Write out the whole listing without a single alteration.

DATASET:
• • •

Formula; Symmetry; System; Method; Remark; Substitution energy E_sub [eV]
LiCa3SbO6; R-3c, #167; Na dopant on a Ca site, 1 in 12; PBEsol+D3; doubtful: it includes the strain energy of another functional's geometry; 4.8
ilmenite NiTiO3; R-3, #148; P dopant on a Ti site, 1 in 8; r2SCAN; not the ground state; 5.4
Hf6ZrN7; C2/m, #12; O dopant on a N site (site 3 of 4), 1 in 21; PBEsol; -; -1.0
Mg2SiO4; P-3m1, #164; Cr dopant on a Si site, 1 in 6; MS2; doubtful: it includes the strain energy of another functional's geometry; 3.1
AuAg2; Immm, #71; Cd dopant on an Au site, 1 in 9; r2SCAN; doubtful; 0.0
Nb2MoSe2Te4; P3m1; P substituting for Se (site 1 of 2), 1 in 8; r2SCAN+rVV10; doubtful: the cells may differ in a second way, such as a distortion that only some of them made, so their differences needn't come from the stated change; 1.1
Ni3Sn2; C2/m, #12; As dopant on a Sn site (6-fold site), 1 in 12; PET-OMAD-S (machine-learned potential); -; 0.3
geikielite (MgTiO3); R-3, #148; Ir dopant on a Mg site, 1 in 8; LDA; doubtful: it includes the strain energy of another functional's geometry; 6.8
SnGeSi6; Pmm2, #25; In dopant on a Ge site, 1 in 4; PET-MAD-S 1.6 (machine-learned potential); -; 0.9
WCoPt2; I4/mmm, #139; Hf dopant on a W site, 1 in 9; r2SCAN; doubtful; -3.1
MoSn2; I4/mcm, #140; Cd dopant on a Sn site, 1 in 16; rSCAN; doubtful: it includes the strain energy of another functional's geometry; 0.9
1T-ZrTe2; -; Na dopant on a Zr site, 1 in 9; PET-OMat-S (machine-learned potential); doubtful: it includes the strain energy of another functional's geometry; 2.6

• • •

OUTPUT:
Formula; Symmetry; System; Method; Remark; Substitution energy E_sub [eV]
LiCa3SbO6; R-3c, #167; Na dopant on a Ca site, 1 in 12; PBEsol+D3; doubtful: it includes the strain energy of another functional's geometry; 4.8
ilmenite NiTiO3; R-3, #148; P dopant on a Ti site, 1 in 8; r2SCAN; not the ground state; 5.4
Hf6ZrN7; C2/m, #12; O dopant on a N site (site 3 of 4), 1 in 21; PBEsol; -; -1.0
Mg2SiO4; P-3m1, #164; Cr dopant on a Si site, 1 in 6; MS2; doubtful: it includes the strain energy of another functional's geometry; 3.1
AuAg2; Immm, #71; Cd dopant on an Au site, 1 in 9; r2SCAN; doubtful; 0.0
Nb2MoSe2Te4; P3m1; P substituting for Se (site 1 of 2), 1 in 8; r2SCAN+rVV10; doubtful: the cells may differ in a second way, such as a distortion that only some of them made, so their differences needn't come from the stated change; 1.1
Ni3Sn2; C2/m, #12; As dopant on a Sn site (6-fold site), 1 in 12; PET-OMAD-S (machine-learned potential); -; 0.3
geikielite (MgTiO3); R-3, #148; Ir dopant on a Mg site, 1 in 8; LDA; doubtful: it includes the strain energy of another functional's geometry; 6.8
SnGeSi6; Pmm2, #25; In dopant on a Ge site, 1 in 4; PET-MAD-S 1.6 (machine-learned potential); -; 0.9
WCoPt2; I4/mmm, #139; Hf dopant on a W site, 1 in 9; r2SCAN; doubtful; -3.1
MoSn2; I4/mcm, #140; Cd dopant on a Sn site, 1 in 16; rSCAN; doubtful: it includes the strain energy of another functional's geometry; 0.9
1T-ZrTe2; -; Na dopant on a Zr site, 1 in 9; PET-OMat-S (machine-learned potential); doubtful: it includes the strain energy of another functional's geometry; 2.6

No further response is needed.